:: What needs to be done ::
Say how many lines in the records contain the string "site", giving the number by itself.

[Collected data entries]
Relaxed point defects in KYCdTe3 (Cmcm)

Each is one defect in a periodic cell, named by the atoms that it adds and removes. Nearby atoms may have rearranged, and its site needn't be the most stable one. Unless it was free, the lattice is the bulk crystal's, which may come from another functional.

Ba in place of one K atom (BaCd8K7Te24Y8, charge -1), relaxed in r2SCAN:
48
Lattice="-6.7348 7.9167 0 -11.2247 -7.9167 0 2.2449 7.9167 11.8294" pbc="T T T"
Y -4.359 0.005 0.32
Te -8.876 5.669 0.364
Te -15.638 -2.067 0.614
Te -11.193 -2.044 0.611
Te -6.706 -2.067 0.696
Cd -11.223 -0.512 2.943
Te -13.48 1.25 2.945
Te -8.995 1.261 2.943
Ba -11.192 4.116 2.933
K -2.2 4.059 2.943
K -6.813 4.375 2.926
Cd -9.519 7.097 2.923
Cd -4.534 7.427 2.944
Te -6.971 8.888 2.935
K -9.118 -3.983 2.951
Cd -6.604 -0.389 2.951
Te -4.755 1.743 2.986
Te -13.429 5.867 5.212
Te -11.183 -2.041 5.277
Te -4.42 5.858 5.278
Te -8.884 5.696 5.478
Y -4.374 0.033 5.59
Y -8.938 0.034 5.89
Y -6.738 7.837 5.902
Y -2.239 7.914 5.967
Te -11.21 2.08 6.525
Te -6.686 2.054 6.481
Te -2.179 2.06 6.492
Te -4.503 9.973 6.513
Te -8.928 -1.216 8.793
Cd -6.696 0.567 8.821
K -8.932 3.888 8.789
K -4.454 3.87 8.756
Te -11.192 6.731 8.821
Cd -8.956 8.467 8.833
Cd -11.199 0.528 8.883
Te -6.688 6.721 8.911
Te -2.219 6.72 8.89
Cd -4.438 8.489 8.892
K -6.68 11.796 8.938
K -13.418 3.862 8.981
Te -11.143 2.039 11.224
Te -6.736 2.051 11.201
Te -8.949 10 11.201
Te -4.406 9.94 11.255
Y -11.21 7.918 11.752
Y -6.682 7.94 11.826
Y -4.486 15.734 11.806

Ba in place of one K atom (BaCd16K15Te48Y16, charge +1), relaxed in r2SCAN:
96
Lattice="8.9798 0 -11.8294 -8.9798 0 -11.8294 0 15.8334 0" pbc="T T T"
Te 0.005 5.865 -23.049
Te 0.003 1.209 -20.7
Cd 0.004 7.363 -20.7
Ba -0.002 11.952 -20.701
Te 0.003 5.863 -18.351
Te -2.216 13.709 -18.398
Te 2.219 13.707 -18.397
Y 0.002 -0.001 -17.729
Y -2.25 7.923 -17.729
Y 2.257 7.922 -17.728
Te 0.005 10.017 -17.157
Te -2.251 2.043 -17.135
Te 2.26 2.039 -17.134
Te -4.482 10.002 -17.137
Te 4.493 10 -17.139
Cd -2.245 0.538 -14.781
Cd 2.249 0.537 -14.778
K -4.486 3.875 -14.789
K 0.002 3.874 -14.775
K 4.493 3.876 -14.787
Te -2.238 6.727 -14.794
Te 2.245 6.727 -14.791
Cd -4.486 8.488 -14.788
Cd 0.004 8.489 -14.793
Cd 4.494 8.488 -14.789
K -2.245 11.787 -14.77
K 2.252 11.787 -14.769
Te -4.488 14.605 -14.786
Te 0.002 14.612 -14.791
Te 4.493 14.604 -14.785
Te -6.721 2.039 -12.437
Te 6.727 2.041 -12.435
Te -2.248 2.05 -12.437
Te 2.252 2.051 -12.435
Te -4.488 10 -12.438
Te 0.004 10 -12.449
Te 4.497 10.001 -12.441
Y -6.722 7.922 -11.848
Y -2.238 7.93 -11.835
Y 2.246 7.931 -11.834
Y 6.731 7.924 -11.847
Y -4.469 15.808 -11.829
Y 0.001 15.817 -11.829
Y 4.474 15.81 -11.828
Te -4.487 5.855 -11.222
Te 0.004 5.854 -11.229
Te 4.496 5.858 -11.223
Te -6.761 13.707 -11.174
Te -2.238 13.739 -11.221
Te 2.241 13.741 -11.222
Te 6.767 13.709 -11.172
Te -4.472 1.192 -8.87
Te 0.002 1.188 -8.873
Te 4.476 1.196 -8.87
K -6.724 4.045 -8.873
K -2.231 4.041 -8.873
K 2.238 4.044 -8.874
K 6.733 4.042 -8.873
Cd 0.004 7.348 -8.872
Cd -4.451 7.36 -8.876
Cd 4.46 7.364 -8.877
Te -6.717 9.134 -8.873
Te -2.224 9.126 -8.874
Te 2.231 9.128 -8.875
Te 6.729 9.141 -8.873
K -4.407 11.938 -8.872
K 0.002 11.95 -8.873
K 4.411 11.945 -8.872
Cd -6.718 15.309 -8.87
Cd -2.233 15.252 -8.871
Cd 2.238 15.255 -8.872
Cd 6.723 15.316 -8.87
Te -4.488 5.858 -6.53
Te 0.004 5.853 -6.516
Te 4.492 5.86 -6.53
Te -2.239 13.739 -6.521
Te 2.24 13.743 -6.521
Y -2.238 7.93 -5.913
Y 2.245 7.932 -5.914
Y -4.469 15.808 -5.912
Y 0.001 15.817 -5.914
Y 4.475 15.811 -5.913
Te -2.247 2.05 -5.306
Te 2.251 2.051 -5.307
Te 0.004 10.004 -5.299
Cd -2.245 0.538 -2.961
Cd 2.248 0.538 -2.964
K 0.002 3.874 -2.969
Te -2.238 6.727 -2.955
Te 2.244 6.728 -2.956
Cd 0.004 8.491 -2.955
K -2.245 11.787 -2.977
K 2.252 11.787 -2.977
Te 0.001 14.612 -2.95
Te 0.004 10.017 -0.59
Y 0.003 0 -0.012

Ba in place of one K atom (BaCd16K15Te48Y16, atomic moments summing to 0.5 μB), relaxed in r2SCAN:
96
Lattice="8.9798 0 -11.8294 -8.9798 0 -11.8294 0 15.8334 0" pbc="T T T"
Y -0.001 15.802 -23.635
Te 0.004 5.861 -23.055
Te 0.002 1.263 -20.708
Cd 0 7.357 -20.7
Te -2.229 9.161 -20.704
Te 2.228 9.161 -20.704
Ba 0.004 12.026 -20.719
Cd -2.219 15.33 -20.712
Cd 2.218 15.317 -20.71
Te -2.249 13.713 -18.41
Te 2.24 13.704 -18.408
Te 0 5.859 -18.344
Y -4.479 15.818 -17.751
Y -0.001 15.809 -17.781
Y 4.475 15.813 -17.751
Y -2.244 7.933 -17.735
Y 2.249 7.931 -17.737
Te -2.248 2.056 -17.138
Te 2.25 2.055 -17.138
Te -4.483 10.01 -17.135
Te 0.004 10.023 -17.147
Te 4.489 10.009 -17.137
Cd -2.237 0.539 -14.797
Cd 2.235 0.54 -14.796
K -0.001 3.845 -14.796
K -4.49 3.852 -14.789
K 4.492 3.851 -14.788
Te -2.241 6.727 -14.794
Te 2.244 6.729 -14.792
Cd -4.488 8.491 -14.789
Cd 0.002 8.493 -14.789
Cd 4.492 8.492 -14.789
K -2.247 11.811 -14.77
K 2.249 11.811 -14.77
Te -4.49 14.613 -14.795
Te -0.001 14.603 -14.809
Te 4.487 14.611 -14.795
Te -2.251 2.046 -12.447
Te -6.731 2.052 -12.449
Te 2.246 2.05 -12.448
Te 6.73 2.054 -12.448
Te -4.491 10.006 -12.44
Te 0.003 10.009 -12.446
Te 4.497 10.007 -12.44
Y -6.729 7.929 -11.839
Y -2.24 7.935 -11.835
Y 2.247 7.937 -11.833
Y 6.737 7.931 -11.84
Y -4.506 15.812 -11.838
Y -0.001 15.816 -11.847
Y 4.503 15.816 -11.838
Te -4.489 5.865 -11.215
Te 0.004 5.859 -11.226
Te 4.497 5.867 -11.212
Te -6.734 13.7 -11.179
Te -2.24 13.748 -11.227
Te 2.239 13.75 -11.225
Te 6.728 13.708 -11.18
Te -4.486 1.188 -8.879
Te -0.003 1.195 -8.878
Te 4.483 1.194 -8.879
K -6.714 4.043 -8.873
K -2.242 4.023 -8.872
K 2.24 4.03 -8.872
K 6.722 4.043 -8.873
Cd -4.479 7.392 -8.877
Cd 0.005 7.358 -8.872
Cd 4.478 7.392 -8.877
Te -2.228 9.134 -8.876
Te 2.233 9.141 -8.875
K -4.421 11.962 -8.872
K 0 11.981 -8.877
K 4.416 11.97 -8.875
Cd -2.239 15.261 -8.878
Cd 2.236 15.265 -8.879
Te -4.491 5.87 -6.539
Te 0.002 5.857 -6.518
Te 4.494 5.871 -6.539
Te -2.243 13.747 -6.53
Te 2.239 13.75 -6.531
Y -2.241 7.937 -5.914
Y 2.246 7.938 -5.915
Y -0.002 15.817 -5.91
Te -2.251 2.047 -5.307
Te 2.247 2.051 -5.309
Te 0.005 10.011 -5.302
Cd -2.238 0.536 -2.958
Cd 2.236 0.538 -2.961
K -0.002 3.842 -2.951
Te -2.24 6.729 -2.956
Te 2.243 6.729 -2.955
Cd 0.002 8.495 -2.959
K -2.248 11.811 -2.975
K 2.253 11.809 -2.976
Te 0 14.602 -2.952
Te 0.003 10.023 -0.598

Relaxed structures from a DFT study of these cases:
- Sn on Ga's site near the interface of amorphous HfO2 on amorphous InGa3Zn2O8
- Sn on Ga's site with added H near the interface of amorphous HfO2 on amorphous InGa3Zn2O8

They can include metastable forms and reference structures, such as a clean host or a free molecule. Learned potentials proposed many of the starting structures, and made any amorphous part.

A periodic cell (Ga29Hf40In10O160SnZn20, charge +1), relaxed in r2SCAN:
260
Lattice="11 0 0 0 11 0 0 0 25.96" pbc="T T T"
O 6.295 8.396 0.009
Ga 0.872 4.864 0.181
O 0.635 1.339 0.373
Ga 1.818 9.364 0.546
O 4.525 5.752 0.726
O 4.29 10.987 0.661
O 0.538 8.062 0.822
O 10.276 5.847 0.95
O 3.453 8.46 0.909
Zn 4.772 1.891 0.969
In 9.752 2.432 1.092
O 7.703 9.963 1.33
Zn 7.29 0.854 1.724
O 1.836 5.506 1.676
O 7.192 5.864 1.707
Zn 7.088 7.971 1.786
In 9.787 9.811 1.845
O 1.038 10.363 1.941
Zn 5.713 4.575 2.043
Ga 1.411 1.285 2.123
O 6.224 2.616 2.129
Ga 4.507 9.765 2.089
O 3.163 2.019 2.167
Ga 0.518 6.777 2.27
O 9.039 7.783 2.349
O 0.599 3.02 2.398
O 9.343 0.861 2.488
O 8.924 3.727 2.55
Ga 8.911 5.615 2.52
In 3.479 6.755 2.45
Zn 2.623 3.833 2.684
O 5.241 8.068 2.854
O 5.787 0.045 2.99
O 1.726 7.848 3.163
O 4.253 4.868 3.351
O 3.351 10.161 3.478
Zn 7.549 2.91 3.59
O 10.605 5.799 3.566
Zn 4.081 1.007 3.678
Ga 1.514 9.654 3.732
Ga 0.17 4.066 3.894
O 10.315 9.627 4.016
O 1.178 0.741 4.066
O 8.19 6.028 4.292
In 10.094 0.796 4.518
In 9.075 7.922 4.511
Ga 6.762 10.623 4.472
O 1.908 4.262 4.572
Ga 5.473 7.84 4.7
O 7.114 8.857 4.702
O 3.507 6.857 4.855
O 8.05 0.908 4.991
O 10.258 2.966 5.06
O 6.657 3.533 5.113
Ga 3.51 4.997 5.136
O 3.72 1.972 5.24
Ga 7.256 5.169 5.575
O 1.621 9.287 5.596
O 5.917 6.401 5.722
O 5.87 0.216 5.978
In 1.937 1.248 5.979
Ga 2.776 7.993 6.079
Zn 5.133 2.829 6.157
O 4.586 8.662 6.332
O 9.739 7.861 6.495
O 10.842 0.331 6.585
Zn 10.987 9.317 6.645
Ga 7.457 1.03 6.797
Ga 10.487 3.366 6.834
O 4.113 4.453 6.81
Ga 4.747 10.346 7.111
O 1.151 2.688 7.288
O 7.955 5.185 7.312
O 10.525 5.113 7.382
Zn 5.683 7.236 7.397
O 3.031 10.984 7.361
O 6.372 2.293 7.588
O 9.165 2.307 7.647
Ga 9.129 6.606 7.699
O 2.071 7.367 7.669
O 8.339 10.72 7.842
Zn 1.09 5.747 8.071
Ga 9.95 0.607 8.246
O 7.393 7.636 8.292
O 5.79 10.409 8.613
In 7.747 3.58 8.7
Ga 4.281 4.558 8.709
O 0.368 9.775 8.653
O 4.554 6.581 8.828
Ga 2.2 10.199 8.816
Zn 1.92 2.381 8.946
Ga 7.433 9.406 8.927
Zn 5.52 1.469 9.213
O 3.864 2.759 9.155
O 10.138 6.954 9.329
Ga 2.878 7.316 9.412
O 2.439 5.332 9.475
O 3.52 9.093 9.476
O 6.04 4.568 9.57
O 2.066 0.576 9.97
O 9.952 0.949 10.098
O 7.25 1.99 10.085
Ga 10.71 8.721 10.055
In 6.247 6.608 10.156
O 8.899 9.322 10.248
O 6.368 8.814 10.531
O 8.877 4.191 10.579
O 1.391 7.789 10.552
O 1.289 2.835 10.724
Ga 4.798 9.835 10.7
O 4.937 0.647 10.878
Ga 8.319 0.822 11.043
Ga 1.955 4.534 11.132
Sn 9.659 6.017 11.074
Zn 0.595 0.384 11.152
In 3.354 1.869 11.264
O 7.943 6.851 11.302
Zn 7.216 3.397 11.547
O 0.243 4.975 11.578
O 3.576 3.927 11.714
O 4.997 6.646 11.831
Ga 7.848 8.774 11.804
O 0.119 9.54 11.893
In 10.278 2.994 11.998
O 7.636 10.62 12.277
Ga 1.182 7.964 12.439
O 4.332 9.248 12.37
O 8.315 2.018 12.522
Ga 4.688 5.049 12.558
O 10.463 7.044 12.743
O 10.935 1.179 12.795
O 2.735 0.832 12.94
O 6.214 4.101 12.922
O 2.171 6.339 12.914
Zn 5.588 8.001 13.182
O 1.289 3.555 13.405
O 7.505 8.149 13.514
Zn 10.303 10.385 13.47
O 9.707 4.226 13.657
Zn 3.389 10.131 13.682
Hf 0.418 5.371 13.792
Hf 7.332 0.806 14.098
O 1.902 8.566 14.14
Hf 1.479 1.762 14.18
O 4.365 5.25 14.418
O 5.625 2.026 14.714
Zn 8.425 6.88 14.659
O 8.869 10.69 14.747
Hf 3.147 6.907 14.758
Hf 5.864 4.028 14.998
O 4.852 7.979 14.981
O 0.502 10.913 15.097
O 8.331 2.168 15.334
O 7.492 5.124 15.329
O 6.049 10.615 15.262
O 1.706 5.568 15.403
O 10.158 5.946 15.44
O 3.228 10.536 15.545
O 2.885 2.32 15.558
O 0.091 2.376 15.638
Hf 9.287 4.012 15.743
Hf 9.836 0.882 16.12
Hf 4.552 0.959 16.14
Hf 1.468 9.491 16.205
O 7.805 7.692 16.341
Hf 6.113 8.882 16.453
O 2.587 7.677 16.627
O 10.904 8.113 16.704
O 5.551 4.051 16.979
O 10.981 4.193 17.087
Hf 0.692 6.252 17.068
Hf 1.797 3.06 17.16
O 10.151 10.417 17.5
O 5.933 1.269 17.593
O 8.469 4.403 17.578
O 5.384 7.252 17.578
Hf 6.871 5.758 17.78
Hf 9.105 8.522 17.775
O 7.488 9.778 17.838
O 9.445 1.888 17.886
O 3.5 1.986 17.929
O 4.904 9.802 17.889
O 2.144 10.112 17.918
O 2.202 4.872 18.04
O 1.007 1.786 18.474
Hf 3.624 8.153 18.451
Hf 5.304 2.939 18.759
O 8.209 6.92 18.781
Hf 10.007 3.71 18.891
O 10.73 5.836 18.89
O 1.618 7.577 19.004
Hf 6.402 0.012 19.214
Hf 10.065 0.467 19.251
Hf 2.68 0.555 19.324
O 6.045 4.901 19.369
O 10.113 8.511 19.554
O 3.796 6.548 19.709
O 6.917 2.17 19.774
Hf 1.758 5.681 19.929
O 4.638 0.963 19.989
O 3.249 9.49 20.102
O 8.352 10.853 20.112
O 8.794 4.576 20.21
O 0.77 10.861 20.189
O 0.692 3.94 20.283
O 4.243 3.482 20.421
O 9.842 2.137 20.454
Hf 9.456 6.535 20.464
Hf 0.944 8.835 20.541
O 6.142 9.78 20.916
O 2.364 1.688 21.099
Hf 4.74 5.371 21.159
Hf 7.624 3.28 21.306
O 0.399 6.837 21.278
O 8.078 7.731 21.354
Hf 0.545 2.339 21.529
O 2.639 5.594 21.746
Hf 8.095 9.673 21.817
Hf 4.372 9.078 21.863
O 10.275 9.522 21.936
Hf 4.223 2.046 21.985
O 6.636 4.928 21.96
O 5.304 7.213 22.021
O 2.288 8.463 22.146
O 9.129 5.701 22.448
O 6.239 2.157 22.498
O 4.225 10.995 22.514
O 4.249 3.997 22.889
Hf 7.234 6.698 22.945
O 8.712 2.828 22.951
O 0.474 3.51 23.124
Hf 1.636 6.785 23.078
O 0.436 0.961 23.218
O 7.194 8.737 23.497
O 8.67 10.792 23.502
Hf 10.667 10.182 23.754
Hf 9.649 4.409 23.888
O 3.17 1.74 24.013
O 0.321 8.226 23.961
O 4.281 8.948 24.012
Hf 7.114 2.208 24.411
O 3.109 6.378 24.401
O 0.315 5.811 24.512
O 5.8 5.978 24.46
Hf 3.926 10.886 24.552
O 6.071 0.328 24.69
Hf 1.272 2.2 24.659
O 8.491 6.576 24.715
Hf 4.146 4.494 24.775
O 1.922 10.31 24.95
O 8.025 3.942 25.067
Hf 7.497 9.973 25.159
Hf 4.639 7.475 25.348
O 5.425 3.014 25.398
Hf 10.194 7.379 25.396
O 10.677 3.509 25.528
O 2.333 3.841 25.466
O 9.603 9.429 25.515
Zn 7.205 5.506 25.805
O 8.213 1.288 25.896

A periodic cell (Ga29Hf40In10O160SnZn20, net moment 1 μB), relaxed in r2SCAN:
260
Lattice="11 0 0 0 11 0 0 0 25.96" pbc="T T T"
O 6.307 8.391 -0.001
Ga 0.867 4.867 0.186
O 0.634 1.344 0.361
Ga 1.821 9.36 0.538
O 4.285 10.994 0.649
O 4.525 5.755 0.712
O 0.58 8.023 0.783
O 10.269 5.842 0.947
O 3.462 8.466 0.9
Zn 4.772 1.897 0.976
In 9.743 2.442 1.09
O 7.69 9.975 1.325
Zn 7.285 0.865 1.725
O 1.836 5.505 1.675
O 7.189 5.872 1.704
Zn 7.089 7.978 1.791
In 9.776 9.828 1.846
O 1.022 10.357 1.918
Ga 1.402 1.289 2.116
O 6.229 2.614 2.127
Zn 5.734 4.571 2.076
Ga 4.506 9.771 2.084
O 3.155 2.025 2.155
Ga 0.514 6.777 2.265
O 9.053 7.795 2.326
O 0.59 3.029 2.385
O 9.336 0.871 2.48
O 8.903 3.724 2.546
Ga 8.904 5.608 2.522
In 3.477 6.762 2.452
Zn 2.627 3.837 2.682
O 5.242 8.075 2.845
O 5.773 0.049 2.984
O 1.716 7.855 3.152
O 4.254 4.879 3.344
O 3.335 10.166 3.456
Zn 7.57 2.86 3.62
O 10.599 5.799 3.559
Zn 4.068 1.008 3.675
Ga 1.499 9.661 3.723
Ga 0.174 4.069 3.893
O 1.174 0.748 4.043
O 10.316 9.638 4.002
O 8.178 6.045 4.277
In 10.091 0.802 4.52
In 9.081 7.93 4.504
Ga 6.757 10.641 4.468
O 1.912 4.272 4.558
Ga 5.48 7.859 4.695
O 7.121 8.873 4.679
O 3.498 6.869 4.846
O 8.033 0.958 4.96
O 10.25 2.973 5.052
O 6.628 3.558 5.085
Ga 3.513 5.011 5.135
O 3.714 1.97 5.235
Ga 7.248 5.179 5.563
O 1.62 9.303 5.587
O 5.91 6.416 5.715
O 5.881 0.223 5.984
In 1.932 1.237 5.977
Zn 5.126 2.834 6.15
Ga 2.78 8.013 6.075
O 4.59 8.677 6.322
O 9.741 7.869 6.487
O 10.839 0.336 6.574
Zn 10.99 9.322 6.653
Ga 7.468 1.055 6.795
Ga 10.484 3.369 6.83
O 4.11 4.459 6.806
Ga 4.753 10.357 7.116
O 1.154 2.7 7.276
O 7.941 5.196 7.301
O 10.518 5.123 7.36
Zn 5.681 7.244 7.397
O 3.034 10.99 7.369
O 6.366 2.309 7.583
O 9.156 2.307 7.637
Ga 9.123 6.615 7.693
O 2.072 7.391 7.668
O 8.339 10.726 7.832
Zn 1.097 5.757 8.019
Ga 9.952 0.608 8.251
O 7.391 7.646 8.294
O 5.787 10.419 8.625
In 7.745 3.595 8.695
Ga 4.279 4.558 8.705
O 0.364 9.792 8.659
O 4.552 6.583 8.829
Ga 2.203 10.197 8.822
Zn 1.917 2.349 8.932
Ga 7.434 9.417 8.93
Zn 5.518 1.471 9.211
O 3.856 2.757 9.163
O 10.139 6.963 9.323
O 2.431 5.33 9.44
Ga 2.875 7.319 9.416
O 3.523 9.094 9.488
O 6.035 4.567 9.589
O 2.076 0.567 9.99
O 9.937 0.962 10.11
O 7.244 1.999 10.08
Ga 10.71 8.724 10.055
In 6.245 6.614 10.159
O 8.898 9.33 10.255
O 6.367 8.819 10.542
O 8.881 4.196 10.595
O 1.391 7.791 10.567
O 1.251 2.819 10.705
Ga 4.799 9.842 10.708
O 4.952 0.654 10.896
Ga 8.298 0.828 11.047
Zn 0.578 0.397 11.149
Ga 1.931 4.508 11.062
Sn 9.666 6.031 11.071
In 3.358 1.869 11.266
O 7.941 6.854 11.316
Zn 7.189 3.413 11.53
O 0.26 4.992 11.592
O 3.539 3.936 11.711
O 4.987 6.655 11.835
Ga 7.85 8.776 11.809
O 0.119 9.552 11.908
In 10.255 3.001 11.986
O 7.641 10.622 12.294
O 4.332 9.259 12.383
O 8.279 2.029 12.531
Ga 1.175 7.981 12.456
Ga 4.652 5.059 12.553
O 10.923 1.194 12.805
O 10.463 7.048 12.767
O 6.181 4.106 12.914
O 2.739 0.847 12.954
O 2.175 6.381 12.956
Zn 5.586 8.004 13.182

:: Finished task ::
3